**The task:** Reproduce word for word, from the entries below, the line with "According to AM05+SOC, PtCoO₂", the line with "At the PBEsol level, La₂Pd₆B", and every line between them, and nothing more.

**Saved entries:**
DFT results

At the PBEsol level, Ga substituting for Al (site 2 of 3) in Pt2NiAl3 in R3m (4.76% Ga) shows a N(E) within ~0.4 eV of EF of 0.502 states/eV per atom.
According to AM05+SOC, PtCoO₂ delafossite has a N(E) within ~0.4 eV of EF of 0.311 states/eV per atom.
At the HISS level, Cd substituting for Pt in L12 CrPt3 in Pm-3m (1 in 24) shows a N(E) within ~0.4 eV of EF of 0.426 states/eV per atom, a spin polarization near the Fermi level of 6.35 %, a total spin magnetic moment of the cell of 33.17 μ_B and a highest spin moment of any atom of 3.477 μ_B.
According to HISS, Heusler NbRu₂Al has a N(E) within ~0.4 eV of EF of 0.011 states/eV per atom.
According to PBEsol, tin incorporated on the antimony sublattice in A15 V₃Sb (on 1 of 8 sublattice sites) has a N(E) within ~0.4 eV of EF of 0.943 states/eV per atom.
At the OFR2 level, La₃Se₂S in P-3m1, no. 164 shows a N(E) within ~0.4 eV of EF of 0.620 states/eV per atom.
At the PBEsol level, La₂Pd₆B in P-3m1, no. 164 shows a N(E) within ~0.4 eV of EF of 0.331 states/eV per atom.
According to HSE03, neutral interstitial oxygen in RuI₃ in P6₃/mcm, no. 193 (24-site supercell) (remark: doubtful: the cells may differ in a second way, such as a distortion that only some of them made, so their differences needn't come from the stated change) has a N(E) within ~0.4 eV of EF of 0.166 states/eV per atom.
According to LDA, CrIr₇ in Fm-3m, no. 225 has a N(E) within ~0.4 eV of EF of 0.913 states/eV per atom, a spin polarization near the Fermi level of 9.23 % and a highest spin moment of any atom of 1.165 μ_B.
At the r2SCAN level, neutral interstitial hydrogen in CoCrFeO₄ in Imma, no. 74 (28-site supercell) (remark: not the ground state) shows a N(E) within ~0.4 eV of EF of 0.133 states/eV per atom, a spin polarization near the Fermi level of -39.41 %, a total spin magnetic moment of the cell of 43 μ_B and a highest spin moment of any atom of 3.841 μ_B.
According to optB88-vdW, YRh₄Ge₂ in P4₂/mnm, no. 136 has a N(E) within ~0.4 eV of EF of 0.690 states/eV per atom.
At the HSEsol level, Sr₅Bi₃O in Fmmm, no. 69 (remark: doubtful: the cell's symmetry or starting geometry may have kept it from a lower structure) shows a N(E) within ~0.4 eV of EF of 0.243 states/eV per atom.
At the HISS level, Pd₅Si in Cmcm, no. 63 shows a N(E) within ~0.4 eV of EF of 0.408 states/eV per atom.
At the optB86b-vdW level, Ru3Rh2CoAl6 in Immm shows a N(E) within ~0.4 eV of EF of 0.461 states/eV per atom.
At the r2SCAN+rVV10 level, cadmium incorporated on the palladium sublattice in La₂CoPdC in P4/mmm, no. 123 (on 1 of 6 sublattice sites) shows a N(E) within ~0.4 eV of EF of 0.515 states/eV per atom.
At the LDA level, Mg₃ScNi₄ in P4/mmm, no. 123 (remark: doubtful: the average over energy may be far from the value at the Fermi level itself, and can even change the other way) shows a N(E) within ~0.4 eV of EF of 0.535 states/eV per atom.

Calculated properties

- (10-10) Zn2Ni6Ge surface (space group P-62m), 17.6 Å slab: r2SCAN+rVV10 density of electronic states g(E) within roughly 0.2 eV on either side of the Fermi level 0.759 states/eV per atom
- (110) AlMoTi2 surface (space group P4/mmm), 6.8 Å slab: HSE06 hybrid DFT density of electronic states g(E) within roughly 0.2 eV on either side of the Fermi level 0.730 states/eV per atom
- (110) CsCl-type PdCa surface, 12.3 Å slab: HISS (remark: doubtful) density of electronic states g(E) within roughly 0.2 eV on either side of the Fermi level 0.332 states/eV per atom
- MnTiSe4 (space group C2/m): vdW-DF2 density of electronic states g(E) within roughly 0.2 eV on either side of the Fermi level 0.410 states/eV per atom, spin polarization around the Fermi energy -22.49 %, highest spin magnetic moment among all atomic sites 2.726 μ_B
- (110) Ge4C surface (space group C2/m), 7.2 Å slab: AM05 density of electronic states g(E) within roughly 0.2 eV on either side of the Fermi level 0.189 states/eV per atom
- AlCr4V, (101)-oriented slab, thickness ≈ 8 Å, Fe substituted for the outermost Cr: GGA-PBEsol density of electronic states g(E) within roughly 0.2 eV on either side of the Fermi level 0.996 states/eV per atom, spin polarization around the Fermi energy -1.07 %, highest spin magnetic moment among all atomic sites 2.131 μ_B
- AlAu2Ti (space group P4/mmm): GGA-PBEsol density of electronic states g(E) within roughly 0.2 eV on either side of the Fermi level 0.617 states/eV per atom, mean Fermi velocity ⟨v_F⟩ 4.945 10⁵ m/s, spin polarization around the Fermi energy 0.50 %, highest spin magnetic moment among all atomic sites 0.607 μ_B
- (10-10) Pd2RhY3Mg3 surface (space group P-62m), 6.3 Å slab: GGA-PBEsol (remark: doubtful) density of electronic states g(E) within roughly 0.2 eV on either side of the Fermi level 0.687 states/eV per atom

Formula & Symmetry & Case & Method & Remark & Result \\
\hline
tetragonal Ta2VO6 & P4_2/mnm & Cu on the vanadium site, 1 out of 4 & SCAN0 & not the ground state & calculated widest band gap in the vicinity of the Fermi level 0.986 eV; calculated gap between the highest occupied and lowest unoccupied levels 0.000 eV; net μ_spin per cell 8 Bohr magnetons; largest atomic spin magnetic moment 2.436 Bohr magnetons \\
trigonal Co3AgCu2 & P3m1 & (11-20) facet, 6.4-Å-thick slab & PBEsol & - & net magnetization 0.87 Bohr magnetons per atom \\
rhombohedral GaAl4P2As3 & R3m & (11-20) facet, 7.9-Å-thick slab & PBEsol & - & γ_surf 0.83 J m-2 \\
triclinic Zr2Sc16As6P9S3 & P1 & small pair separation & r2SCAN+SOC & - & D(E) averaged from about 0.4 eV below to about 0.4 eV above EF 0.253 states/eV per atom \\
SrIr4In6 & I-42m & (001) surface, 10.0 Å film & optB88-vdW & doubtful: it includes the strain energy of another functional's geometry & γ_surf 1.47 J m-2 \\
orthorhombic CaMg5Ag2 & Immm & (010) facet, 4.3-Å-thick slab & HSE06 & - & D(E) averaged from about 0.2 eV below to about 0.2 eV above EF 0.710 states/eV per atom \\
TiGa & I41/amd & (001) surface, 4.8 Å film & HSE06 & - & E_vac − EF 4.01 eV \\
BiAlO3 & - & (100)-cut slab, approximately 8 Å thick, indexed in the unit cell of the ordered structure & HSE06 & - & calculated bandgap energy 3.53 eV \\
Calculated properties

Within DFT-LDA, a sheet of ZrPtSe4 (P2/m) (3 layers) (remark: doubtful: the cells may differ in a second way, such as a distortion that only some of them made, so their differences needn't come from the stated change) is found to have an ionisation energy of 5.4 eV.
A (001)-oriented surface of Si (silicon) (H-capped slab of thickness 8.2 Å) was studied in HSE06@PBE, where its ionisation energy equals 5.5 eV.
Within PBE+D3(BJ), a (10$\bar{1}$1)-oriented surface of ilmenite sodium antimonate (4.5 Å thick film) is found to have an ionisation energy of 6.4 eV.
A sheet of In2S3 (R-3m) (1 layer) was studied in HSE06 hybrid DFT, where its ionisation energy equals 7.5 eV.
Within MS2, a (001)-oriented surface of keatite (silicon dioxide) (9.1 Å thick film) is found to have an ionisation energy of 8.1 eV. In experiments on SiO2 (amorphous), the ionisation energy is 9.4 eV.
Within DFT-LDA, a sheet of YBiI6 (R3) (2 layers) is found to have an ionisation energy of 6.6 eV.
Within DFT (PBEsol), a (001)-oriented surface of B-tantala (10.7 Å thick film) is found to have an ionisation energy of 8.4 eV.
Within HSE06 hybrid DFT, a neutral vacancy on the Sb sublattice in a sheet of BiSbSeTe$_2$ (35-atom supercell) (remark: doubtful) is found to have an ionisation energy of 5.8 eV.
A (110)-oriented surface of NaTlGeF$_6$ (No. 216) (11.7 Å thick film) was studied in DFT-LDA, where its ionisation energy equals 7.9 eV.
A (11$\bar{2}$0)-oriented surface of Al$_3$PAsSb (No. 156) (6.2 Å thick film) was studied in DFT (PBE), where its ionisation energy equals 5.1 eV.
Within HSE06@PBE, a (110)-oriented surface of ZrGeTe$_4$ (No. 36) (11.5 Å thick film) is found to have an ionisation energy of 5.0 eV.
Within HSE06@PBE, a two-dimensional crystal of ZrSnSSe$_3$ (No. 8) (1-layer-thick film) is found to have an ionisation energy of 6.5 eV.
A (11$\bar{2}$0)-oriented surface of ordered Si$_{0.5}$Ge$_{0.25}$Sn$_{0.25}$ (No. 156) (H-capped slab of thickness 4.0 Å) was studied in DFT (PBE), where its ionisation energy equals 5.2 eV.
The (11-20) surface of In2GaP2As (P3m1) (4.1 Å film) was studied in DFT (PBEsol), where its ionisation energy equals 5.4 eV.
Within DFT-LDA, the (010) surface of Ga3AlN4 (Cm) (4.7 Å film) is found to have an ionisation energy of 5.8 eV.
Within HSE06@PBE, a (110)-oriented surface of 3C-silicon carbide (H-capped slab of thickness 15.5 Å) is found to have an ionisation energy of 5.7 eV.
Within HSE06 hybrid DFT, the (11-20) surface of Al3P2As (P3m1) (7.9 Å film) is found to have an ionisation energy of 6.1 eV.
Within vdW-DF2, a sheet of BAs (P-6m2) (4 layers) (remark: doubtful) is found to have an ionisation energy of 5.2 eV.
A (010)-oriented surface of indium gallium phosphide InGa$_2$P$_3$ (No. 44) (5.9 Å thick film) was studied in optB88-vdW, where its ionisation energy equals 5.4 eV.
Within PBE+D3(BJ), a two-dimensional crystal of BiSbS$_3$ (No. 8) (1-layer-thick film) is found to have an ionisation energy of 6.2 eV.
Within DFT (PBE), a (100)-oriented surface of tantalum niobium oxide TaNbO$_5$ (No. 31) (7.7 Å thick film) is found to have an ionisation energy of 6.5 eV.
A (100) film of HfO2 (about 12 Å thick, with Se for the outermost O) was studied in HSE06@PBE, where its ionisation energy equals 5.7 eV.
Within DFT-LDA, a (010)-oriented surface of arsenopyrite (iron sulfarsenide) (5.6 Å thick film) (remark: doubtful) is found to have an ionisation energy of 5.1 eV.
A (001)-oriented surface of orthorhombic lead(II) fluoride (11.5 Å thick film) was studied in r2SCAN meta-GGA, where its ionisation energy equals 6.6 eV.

**Your response:**
According to AM05+SOC, PtCoO₂ delafossite has a N(E) within ~0.4 eV of EF of 0.311 states/eV per atom.
At the HISS level, Cd substituting for Pt in L12 CrPt3 in Pm-3m (1 in 24) shows a N(E) within ~0.4 eV of EF of 0.426 states/eV per atom, a spin polarization near the Fermi level of 6.35 %, a total spin magnetic moment of the cell of 33.17 μ_B and a highest spin moment of any atom of 3.477 μ_B.
According to HISS, Heusler NbRu₂Al has a N(E) within ~0.4 eV of EF of 0.011 states/eV per atom.
According to PBEsol, tin incorporated on the antimony sublattice in A15 V₃Sb (on 1 of 8 sublattice sites) has a N(E) within ~0.4 eV of EF of 0.943 states/eV per atom.
At the OFR2 level, La₃Se₂S in P-3m1, no. 164 shows a N(E) within ~0.4 eV of EF of 0.620 states/eV per atom.
At the PBEsol level, La₂Pd₆B in P-3m1, no. 164 shows a N(E) within ~0.4 eV of EF of 0.331 states/eV per atom.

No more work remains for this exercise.